■ Task requirements: Beneath this task are records; print exactly the stretch of them from the line with "13. a single" through the line with "14. single Fe", both ends included.

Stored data

──────────────────────────────

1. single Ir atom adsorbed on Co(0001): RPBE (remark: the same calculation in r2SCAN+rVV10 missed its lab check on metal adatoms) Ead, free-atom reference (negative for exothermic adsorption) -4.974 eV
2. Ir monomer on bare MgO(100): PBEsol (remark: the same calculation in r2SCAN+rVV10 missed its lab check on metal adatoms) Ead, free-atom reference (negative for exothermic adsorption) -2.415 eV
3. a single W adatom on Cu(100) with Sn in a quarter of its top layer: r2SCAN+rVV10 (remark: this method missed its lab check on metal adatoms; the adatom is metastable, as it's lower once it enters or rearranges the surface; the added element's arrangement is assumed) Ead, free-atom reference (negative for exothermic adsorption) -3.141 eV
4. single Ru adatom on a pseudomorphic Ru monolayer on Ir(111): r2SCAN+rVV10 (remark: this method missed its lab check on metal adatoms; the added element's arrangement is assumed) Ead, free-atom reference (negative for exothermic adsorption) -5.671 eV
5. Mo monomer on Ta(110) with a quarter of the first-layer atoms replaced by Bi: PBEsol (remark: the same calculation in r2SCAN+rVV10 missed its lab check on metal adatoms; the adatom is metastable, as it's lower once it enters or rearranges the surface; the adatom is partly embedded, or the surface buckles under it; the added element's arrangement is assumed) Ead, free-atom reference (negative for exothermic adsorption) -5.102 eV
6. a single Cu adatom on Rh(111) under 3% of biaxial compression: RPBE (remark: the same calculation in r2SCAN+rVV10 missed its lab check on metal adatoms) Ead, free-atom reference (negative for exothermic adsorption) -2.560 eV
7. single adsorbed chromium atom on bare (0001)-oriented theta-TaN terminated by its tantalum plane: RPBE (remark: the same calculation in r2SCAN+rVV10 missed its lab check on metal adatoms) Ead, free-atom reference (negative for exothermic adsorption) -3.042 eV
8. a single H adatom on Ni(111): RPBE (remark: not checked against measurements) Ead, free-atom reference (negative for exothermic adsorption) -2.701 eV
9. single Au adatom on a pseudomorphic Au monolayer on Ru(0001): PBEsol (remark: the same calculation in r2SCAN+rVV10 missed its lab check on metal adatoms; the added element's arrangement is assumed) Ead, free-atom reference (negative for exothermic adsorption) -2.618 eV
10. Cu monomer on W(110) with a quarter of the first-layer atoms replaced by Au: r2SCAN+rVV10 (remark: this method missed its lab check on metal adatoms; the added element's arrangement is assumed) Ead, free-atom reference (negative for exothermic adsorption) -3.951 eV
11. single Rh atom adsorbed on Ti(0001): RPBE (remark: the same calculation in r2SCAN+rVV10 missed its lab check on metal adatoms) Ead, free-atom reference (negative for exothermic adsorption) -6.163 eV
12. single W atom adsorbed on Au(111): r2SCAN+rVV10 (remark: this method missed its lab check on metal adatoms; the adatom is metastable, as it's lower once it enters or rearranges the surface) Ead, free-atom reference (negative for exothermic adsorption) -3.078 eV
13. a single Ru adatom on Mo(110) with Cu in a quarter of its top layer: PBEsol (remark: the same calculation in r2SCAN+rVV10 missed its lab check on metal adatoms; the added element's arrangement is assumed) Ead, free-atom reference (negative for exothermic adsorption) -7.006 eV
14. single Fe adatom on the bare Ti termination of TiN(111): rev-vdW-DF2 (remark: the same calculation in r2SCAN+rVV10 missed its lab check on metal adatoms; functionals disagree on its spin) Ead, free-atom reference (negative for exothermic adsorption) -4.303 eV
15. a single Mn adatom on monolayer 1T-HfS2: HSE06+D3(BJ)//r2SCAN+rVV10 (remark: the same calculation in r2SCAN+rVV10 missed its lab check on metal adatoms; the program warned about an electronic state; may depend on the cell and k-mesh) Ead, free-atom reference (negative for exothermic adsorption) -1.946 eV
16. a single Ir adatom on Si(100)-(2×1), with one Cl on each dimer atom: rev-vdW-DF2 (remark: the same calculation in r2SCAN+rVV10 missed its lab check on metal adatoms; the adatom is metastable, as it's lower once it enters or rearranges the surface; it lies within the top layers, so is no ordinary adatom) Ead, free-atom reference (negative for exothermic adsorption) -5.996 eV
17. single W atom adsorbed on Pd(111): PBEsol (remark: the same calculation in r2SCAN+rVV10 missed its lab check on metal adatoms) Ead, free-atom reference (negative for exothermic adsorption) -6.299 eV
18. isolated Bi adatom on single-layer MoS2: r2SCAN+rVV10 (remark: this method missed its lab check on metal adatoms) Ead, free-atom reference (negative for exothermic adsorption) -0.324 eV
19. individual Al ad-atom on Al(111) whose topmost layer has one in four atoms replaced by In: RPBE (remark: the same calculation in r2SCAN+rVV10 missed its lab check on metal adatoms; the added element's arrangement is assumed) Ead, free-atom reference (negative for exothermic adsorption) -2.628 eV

──────────────────────────────

■ Solved exercise:
13. a single Ru adatom on Mo(110) with Cu in a quarter of its top layer: PBEsol (remark: the same calculation in r2SCAN+rVV10 missed its lab check on metal adatoms; the added element's arrangement is assumed) Ead, free-atom reference (negative for exothermic adsorption) -7.006 eV
14. single Fe adatom on the bare Ti termination of TiN(111): rev-vdW-DF2 (remark: the same calculation in r2SCAN+rVV10 missed its lab check on metal adatoms; functionals disagree on its spin) Ead, free-atom reference (negative for exothermic adsorption) -4.303 eV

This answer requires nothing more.